— ASSIGNMENT —
What is the number of lines in these records with "first" in them? Answer with that number only.

(PROVIDED DATA begins)

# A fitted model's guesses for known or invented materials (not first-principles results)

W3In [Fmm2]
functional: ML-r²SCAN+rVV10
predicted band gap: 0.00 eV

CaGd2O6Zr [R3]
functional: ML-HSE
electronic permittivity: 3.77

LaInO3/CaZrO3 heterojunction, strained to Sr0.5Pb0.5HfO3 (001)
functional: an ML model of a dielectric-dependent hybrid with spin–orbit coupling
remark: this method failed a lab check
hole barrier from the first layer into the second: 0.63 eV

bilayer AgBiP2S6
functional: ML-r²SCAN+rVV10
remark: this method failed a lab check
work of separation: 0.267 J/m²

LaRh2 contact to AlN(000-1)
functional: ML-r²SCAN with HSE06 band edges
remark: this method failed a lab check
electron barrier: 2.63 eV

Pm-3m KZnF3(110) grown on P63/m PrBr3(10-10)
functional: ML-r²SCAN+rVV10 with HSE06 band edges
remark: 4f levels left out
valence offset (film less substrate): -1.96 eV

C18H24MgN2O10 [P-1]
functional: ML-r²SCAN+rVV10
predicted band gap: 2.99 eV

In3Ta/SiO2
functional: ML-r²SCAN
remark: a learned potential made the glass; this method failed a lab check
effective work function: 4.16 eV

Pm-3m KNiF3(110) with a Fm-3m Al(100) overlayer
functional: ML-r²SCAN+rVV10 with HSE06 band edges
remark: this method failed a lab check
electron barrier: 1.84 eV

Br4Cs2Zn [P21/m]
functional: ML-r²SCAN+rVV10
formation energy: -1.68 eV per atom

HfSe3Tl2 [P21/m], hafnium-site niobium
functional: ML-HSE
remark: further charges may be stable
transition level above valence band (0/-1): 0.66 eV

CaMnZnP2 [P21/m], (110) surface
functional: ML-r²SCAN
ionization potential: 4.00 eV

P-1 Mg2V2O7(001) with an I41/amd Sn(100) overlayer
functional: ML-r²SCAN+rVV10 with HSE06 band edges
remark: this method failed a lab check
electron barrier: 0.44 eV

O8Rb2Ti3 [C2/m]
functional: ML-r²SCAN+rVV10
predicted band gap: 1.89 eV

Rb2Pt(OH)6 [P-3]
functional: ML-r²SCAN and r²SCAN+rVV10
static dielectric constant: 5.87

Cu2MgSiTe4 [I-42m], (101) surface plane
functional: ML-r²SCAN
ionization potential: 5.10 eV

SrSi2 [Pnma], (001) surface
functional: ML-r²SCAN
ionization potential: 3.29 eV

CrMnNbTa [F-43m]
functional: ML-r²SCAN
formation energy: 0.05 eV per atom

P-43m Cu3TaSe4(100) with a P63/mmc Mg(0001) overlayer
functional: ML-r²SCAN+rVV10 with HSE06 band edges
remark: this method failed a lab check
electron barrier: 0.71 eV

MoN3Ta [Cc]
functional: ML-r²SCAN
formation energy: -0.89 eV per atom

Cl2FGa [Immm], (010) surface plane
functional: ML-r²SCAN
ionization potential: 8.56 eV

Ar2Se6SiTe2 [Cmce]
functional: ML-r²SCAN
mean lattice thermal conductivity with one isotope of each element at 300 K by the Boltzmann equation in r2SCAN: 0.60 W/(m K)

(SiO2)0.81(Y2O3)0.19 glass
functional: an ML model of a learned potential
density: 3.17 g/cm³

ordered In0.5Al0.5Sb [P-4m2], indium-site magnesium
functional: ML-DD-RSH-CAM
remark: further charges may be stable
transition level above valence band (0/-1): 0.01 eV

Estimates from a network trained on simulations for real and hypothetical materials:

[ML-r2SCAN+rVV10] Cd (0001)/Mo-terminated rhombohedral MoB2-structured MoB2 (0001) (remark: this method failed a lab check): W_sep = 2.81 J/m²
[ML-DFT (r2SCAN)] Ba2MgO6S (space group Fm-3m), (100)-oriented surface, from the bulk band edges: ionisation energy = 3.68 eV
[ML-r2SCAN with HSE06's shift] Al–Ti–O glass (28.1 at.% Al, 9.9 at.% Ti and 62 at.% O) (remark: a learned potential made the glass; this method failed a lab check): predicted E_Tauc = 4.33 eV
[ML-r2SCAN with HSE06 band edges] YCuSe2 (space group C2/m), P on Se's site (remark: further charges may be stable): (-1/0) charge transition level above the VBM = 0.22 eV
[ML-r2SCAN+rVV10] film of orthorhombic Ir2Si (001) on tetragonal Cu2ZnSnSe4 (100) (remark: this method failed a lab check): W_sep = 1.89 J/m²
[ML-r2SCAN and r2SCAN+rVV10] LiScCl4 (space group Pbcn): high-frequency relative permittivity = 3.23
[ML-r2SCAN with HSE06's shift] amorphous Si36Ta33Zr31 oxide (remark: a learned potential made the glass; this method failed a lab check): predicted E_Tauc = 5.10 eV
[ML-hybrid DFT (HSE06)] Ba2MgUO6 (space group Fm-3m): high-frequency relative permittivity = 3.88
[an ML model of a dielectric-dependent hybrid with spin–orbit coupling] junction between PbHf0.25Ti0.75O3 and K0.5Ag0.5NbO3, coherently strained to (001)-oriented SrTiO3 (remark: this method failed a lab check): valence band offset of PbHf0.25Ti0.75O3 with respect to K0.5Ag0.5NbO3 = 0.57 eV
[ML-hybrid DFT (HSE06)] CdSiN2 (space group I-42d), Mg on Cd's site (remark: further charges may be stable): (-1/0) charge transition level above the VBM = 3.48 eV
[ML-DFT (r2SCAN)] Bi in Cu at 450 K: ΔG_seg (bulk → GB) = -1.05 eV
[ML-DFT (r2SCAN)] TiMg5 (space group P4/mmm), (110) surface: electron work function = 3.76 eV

(PROVIDED DATA ends)
(PROVIDED DATA begins)

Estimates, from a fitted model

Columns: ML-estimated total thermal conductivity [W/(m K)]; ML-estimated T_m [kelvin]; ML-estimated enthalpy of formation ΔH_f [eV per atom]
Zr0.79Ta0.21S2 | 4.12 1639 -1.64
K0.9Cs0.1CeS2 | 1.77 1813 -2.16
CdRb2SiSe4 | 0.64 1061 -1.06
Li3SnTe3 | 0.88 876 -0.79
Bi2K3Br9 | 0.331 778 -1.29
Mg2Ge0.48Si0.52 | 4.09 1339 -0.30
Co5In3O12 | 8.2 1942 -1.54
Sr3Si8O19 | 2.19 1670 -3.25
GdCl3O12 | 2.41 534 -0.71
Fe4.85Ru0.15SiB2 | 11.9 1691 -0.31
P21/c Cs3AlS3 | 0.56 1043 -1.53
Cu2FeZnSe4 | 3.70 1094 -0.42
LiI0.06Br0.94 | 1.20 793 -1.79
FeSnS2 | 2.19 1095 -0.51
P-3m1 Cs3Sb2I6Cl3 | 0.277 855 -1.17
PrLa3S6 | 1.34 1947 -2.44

(PROVIDED DATA ends)

— ANSWER FOR THE TASK —
2